§ Exercise instructions
After locating the line that contains "Al3O7P: 272" in the data below, set down exactly that line and each one after it through the line that contains "BaAsSe3 in P2_1/c, no.", and nothing more.

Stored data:
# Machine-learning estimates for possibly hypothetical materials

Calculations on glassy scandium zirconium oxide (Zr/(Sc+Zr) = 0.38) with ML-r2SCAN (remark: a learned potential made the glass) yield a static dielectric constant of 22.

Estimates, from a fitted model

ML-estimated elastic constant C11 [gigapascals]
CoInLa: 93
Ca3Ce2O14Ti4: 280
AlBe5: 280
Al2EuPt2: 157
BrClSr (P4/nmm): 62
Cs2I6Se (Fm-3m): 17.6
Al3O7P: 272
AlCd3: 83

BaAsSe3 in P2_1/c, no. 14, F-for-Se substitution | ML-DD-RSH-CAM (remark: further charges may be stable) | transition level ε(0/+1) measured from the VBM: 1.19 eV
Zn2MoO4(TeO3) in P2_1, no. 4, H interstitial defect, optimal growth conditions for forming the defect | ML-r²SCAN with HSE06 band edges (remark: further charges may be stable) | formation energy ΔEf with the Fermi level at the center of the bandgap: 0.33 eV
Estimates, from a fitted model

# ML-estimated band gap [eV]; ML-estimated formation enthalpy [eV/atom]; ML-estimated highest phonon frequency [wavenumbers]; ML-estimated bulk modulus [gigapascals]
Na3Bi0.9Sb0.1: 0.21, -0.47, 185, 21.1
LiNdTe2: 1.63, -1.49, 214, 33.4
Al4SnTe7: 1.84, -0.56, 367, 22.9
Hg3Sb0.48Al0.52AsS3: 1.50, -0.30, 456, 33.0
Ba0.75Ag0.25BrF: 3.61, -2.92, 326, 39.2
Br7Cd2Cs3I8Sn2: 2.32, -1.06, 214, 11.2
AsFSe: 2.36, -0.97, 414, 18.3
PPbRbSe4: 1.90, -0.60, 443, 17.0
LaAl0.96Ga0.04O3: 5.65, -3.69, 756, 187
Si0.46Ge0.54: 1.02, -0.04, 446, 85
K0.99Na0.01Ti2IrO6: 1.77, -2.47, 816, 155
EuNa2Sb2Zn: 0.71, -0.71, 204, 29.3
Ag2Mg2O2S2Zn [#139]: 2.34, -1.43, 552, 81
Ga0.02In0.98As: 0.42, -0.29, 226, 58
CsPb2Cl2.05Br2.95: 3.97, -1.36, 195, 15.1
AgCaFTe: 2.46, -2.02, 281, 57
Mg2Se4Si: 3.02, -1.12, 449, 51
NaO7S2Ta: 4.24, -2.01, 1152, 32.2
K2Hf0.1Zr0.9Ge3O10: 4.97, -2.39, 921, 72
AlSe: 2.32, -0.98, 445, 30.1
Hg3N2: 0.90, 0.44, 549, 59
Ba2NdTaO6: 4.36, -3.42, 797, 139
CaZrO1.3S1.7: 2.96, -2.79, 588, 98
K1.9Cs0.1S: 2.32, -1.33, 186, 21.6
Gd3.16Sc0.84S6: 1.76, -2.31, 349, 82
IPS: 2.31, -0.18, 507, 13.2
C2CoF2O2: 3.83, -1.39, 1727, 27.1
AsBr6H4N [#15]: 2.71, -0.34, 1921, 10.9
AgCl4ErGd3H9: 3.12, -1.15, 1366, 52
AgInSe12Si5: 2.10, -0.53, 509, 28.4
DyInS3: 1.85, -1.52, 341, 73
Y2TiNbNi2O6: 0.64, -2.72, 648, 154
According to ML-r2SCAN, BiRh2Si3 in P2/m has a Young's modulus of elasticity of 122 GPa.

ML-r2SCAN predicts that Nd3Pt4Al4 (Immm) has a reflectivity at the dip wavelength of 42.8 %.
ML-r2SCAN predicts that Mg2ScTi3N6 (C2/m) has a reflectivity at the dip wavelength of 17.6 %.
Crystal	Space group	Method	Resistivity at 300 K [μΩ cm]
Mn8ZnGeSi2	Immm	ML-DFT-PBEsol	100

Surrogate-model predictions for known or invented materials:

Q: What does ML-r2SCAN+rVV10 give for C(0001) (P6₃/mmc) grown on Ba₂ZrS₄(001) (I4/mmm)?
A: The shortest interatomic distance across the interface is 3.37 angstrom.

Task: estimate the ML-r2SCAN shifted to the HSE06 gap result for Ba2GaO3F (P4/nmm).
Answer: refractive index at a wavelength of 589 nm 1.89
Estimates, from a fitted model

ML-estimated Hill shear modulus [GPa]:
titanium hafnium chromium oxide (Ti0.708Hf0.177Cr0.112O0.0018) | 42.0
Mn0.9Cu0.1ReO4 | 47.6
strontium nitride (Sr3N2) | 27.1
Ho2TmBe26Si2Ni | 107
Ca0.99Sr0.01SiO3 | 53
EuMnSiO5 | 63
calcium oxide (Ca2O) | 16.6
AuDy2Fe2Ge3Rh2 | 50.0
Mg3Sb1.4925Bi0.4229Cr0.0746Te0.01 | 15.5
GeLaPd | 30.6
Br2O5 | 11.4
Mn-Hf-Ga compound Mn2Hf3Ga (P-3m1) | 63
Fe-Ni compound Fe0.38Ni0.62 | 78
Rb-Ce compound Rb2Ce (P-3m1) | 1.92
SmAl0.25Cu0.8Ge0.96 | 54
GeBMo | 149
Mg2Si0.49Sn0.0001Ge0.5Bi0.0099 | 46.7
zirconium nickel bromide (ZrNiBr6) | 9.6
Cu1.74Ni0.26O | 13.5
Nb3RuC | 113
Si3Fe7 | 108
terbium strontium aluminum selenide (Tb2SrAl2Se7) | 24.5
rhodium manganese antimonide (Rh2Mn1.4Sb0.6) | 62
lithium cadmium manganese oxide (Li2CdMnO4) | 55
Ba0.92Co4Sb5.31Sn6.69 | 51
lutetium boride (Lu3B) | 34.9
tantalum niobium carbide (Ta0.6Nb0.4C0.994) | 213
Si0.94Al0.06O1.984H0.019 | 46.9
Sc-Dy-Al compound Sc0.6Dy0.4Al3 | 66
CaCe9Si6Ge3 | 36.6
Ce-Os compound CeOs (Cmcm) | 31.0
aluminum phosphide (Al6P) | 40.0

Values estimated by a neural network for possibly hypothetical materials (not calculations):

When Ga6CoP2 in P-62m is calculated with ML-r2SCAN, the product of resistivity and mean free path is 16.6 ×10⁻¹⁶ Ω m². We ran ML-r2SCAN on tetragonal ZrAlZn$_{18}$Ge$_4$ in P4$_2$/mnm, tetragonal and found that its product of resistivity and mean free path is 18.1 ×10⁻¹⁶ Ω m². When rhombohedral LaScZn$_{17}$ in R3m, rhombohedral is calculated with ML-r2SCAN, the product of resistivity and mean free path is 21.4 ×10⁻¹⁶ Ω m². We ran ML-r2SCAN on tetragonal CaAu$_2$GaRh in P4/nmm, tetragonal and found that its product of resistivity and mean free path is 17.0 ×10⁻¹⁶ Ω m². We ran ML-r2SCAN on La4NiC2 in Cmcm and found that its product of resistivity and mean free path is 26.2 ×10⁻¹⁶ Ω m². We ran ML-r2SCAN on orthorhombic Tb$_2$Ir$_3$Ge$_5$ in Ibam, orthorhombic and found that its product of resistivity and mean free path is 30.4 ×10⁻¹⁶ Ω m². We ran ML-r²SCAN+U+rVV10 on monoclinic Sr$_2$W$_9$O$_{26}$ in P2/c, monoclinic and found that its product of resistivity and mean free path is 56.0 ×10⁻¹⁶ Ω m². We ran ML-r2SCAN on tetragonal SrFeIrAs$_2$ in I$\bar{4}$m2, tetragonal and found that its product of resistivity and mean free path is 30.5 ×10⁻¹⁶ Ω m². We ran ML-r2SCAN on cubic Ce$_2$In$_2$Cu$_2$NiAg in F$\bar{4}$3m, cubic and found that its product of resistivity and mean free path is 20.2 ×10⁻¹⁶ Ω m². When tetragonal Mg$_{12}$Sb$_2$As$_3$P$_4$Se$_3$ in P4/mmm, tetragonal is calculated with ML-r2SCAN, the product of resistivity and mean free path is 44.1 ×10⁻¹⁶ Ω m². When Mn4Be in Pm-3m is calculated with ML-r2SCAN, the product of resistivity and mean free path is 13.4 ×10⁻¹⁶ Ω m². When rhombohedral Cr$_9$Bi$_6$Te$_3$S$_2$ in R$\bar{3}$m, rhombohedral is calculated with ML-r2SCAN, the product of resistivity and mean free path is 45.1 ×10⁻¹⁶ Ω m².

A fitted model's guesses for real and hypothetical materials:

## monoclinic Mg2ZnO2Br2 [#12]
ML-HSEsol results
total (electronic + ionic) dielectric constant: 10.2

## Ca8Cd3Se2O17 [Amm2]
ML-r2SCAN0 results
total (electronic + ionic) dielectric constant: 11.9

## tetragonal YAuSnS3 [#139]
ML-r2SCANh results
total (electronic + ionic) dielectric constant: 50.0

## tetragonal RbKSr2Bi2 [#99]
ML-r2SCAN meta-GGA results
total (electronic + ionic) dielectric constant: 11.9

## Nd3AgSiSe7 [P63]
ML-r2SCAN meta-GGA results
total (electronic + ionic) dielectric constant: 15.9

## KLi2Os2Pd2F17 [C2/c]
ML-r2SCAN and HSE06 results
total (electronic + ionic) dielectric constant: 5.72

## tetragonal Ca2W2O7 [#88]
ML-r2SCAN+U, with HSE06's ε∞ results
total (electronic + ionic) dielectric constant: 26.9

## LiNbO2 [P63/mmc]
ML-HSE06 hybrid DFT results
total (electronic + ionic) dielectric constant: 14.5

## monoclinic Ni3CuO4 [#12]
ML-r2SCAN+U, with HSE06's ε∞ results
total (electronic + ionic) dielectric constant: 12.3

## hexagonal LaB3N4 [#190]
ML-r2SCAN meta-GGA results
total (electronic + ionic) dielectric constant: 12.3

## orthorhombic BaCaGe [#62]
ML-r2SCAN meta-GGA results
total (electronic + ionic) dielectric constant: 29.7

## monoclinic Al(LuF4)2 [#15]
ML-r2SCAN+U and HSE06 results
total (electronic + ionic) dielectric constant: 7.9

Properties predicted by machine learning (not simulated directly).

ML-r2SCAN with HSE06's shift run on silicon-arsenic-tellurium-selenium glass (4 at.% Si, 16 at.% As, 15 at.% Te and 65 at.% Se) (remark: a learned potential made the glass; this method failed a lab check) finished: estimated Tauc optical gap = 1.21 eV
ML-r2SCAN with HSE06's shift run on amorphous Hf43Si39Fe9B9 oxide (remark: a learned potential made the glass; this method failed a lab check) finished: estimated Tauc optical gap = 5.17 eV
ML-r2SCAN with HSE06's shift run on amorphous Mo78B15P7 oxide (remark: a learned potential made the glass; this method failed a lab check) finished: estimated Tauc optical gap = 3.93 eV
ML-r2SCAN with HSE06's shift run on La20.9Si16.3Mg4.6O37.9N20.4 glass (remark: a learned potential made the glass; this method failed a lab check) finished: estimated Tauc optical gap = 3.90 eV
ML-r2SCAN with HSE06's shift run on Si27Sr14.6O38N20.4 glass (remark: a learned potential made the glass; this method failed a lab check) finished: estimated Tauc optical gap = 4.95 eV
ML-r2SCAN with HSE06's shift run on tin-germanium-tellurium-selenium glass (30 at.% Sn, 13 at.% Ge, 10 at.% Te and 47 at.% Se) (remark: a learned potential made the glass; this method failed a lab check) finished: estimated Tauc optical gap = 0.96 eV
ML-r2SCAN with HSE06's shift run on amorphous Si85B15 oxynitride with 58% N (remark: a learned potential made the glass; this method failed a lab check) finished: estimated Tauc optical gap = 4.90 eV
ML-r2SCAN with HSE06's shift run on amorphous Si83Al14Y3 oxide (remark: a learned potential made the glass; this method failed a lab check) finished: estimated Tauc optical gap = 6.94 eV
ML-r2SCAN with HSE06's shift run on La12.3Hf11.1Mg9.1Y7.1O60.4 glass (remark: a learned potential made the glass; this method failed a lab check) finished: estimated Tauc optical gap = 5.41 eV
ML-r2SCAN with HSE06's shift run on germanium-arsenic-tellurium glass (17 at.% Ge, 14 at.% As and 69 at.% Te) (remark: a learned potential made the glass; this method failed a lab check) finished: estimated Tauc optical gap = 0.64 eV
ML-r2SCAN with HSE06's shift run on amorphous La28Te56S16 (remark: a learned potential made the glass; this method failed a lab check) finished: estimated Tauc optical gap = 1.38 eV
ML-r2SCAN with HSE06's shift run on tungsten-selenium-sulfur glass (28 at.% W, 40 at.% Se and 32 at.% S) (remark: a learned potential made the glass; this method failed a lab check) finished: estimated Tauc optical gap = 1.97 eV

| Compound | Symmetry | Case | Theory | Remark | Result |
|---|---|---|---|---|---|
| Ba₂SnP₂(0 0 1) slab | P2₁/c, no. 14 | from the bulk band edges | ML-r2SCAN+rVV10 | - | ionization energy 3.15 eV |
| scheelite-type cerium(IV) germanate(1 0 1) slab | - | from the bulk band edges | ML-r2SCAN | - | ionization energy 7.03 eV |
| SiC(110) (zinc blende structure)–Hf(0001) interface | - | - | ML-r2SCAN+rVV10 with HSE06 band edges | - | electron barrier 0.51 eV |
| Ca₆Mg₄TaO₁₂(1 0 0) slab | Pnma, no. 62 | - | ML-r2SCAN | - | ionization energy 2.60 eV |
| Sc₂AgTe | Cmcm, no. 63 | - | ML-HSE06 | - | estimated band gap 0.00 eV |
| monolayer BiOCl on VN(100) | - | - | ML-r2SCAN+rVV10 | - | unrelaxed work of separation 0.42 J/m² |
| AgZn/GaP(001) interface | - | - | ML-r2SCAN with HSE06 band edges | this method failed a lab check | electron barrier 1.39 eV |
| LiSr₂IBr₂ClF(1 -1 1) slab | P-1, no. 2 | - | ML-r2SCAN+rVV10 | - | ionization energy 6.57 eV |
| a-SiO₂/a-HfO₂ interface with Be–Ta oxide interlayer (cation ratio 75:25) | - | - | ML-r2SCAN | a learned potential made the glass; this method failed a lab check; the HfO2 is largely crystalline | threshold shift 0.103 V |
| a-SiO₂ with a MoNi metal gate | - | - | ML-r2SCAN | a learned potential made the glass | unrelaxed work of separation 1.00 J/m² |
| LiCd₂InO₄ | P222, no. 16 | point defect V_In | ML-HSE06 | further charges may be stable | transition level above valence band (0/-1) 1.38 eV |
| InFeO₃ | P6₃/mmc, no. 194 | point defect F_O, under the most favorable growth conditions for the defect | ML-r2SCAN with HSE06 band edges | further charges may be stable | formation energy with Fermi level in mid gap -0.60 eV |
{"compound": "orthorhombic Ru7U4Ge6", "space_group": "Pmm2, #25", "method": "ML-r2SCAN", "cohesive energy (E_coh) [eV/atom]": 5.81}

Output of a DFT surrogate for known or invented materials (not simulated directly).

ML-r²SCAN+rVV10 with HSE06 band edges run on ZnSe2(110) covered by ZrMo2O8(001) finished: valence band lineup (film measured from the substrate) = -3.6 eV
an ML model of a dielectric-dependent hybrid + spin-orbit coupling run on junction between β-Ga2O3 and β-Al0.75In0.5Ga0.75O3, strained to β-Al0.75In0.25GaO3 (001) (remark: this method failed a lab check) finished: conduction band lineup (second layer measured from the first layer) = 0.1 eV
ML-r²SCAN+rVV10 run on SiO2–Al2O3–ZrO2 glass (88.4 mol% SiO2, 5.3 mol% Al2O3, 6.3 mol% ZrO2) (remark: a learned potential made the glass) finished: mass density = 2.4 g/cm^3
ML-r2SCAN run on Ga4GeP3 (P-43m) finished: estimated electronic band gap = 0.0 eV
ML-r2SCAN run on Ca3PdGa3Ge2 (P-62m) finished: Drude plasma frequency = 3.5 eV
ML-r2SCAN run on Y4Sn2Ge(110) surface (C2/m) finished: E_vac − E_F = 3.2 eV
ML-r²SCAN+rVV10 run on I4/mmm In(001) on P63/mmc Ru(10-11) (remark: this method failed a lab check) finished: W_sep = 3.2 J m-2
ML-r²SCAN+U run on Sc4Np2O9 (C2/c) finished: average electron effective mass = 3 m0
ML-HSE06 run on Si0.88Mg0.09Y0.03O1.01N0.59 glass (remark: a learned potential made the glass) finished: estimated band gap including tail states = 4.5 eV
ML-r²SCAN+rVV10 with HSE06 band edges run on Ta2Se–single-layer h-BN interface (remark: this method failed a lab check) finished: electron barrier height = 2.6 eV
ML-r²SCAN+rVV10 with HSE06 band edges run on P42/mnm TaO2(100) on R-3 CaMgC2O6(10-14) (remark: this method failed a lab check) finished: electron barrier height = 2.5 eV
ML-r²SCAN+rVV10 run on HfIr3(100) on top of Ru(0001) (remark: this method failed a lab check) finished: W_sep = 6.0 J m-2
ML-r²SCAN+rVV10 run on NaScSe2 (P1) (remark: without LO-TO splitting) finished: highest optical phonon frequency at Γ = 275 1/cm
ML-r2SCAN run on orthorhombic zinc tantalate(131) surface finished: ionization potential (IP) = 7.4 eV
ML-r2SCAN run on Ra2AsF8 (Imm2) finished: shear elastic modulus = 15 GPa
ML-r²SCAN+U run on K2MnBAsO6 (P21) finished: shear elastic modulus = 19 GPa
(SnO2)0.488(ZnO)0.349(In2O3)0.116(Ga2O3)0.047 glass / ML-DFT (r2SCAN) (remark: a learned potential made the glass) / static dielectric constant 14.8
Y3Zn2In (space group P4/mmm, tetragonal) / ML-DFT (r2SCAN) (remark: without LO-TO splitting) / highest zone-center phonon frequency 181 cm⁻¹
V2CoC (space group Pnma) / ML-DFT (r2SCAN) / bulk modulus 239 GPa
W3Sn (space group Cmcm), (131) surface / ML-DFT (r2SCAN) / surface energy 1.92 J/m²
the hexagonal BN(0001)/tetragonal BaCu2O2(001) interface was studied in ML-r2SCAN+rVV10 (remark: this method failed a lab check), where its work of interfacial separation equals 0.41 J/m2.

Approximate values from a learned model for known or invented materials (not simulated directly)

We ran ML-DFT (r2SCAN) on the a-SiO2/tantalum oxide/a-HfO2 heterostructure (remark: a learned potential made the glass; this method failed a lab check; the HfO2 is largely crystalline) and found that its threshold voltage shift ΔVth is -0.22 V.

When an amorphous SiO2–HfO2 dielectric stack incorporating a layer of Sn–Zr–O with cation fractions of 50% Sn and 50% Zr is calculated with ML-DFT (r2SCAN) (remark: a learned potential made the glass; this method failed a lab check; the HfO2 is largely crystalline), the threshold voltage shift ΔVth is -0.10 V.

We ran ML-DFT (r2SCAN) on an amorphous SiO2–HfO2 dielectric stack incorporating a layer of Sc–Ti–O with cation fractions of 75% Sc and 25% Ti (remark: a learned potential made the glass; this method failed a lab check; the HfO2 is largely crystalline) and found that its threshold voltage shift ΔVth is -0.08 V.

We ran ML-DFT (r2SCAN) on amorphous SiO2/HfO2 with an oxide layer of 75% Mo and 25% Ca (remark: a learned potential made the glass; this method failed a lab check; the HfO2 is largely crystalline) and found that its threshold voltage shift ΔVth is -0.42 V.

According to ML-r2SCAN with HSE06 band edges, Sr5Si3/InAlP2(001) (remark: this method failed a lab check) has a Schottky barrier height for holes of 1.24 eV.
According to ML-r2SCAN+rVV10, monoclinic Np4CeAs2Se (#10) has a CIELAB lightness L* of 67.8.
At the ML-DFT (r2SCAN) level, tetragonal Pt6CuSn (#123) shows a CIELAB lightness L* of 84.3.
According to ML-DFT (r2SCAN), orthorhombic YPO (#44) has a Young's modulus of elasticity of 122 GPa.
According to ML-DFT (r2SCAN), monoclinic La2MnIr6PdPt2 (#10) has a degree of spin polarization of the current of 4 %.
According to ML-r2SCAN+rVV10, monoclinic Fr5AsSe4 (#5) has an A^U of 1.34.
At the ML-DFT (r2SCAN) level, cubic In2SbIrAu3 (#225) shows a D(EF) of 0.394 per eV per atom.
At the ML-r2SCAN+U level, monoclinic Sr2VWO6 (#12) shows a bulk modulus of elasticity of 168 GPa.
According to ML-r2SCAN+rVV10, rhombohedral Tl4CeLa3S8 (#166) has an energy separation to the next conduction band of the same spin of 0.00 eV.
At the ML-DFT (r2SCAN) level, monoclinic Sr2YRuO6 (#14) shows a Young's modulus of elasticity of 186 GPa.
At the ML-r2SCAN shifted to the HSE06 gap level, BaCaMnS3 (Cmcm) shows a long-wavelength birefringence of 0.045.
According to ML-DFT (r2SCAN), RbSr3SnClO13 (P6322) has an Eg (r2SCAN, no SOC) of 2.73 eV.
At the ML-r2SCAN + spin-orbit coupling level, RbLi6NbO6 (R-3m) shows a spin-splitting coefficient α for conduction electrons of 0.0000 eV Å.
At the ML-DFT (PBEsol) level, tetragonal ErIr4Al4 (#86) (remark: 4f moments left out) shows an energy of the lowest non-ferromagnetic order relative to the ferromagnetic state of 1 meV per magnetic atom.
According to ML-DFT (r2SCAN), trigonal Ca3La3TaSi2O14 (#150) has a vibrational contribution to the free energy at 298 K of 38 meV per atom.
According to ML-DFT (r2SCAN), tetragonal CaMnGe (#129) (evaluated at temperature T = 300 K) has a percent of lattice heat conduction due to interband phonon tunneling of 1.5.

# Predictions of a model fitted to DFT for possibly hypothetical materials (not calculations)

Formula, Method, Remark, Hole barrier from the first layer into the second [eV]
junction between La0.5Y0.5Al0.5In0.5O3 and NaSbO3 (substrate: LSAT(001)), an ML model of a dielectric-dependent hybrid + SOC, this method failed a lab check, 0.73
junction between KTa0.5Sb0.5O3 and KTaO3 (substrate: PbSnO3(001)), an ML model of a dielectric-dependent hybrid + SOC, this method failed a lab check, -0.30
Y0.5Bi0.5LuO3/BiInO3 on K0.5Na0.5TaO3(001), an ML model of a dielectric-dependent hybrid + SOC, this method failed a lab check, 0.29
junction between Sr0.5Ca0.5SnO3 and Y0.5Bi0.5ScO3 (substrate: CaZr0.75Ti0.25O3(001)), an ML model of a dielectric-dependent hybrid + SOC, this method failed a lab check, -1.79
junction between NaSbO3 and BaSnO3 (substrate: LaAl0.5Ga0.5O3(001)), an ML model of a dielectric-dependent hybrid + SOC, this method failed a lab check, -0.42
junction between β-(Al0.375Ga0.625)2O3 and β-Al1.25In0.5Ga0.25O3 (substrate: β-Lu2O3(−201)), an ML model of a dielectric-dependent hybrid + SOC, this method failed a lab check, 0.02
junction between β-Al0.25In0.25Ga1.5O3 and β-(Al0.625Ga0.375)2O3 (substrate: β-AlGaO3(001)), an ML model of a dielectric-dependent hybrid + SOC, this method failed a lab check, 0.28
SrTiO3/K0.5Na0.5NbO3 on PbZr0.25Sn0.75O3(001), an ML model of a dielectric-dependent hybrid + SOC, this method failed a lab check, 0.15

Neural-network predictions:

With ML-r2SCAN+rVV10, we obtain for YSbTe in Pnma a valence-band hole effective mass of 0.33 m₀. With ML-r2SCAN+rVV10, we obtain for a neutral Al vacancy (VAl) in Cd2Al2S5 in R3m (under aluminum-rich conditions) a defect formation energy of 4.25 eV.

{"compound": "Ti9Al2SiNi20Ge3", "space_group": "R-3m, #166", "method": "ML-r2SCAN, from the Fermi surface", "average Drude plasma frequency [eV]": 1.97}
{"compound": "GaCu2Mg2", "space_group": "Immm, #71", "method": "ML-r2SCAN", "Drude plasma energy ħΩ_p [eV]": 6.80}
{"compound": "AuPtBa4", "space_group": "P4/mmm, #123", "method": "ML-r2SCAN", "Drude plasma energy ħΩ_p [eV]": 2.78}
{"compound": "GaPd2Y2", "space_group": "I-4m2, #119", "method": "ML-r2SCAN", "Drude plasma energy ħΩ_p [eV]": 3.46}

§ Answer below
Al3O7P: 272
AlCd3: 83

BaAsSe3 in P2_1/c, no. 14, F-for-Se substitution | ML-DD-RSH-CAM (remark: further charges may be stable) | transition level ε(0/+1) measured from the VBM: 1.19 eV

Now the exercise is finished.